*What is needed:*
I need all the entries repeated exactly as written.

*Data extracted from a collection:*
┄┄┄┄┄┄
Calculated properties

r²SCAN+rVV10 run on fluorinated α-Al2O3(0001), with 15.3 F per nm², top Al atom (originally bonded to 3 O and 3 F) carrying 2 CH3 (the surface has 2 F fewer), 1.37 nm² cell finished: atoms-in-molecules (AIM) Bader charge of Al = 2.55 e, combined Bader charge of the ligands = -1.54 e, displacement of the Al atom toward the vacuum = 0.11 angstrom, minimum bond length of the Al atom to the surface = 1.81 angstrom, number of remaining Al–surface bonds = 4
r²SCAN+rVV10 run on 5-coordinate surface site on α-AlF3(01-12), top Al atom (originally bonded to 5 F) carrying 1 H (the surface has 1 F fewer), 1.92 nm² supercell (remark: a state may be metastable) finished: atoms-in-molecules (AIM) Bader charge of Al = 2.61 e, displacement of the Al atom toward the vacuum = 0.00 angstrom, minimum bond length of the Al atom to the surface = 1.74 angstrom, number of remaining Al–surface bonds = 4
r²SCAN run on zinc-blende silicon carbide, point defect Al_Si finished: Q_Bader(Al), q = -1 = 2.40 e
r²SCAN run on orthorhombic tantalum(V) nitride, point defect Al_Ta, Wyckoff position 8f, coordinated by 6 N at 2.09 Å on average finished: Q_Bader(Al), q = +2 = 2.54 e, Q_Bader(Al), q = -2 = 2.54 e
r²SCAN+rVV10 run on In4AsP3 [P-43m], interstitial Al, an ordered alloy finished: Q_Bader(Al), q = +3 = 2.16 e, Q_Bader(Al), q = +2 = 1.90 e, Q_Bader(Al), q = +1 = 1.56 e
r²SCAN+rVV10 run on amorphous-phase AlOF, top Al atom (originally bonded to 4 F and 2 O) carrying 1 PMe3, restructured surface, 1.39 nm² supercell (remark: a state may be metastable; one site of one small amorphous model) finished: atoms-in-molecules (AIM) Bader charge of Al = 2.56 e, combined Bader charge of the ligands = 0.14 e, displacement of the Al atom toward the vacuum = 0.05 angstrom, minimum bond length of the Al atom to the surface = 1.79 angstrom, number of remaining Al–surface bonds = 5
HSE06 run on Al on N's site in a stack of amorphous HfO2 between TiN(001) electrodes with 5.2 more O per nm², 0.7 Å from the electrode's outer plane at interface 1, at a site bonded to 1 Hf + 5 Ti, 8.6×10¹³ per cm² (remark: one site in one model; the defect moves or rebonds away from this site; includes another atom's leaving its site) finished: atoms-in-molecules (AIM) net charge on the aluminum atom = 2.01 e
r²SCAN run on ordered Hf0.5Zr0.5O2 [Cmmm], point defect Al_i (remark: this charge state isn't settled) finished: Q_Bader(Al), q = +3 = 2.58 e, Q_Bader(Al), q = 0 = 2.58 e
LAK run on Al on W's site in a stack of monoclinic HfO2(010) between W(110) electrodes, electrode termination layer at interface 1, bonded to 2 O and 8 W atoms, sheet density 9.4×10¹³/cm² (remark: one site in one model; includes another atom's leaving its site) finished: atoms-in-molecules (AIM) net charge on the aluminum atom = 1.58 e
┄┄┄┄┄┄
*Solution below:*
Calculated properties

r²SCAN+rVV10 run on fluorinated α-Al2O3(0001), with 15.3 F per nm², top Al atom (originally bonded to 3 O and 3 F) carrying 2 CH3 (the surface has 2 F fewer), 1.37 nm² cell finished: atoms-in-molecules (AIM) Bader charge of Al = 2.55 e, combined Bader charge of the ligands = -1.54 e, displacement of the Al atom toward the vacuum = 0.11 angstrom, minimum bond length of the Al atom to the surface = 1.81 angstrom, number of remaining Al–surface bonds = 4
r²SCAN+rVV10 run on 5-coordinate surface site on α-AlF3(01-12), top Al atom (originally bonded to 5 F) carrying 1 H (the surface has 1 F fewer), 1.92 nm² supercell (remark: a state may be metastable) finished: atoms-in-molecules (AIM) Bader charge of Al = 2.61 e, displacement of the Al atom toward the vacuum = 0.00 angstrom, minimum bond length of the Al atom to the surface = 1.74 angstrom, number of remaining Al–surface bonds = 4
r²SCAN run on zinc-blende silicon carbide, point defect Al_Si finished: Q_Bader(Al), q = -1 = 2.40 e
r²SCAN run on orthorhombic tantalum(V) nitride, point defect Al_Ta, Wyckoff position 8f, coordinated by 6 N at 2.09 Å on average finished: Q_Bader(Al), q = +2 = 2.54 e, Q_Bader(Al), q = -2 = 2.54 e
r²SCAN+rVV10 run on In4AsP3 [P-43m], interstitial Al, an ordered alloy finished: Q_Bader(Al), q = +3 = 2.16 e, Q_Bader(Al), q = +2 = 1.90 e, Q_Bader(Al), q = +1 = 1.56 e
r²SCAN+rVV10 run on amorphous-phase AlOF, top Al atom (originally bonded to 4 F and 2 O) carrying 1 PMe3, restructured surface, 1.39 nm² supercell (remark: a state may be metastable; one site of one small amorphous model) finished: atoms-in-molecules (AIM) Bader charge of Al = 2.56 e, combined Bader charge of the ligands = 0.14 e, displacement of the Al atom toward the vacuum = 0.05 angstrom, minimum bond length of the Al atom to the surface = 1.79 angstrom, number of remaining Al–surface bonds = 5
HSE06 run on Al on N's site in a stack of amorphous HfO2 between TiN(001) electrodes with 5.2 more O per nm², 0.7 Å from the electrode's outer plane at interface 1, at a site bonded to 1 Hf + 5 Ti, 8.6×10¹³ per cm² (remark: one site in one model; the defect moves or rebonds away from this site; includes another atom's leaving its site) finished: atoms-in-molecules (AIM) net charge on the aluminum atom = 2.01 e
r²SCAN run on ordered Hf0.5Zr0.5O2 [Cmmm], point defect Al_i (remark: this charge state isn't settled) finished: Q_Bader(Al), q = +3 = 2.58 e, Q_Bader(Al), q = 0 = 2.58 e
LAK run on Al on W's site in a stack of monoclinic HfO2(010) between W(110) electrodes, electrode termination layer at interface 1, bonded to 2 O and 8 W atoms, sheet density 9.4×10¹³/cm² (remark: one site in one model; includes another atom's leaving its site) finished: atoms-in-molecules (AIM) net charge on the aluminum atom = 1.58 e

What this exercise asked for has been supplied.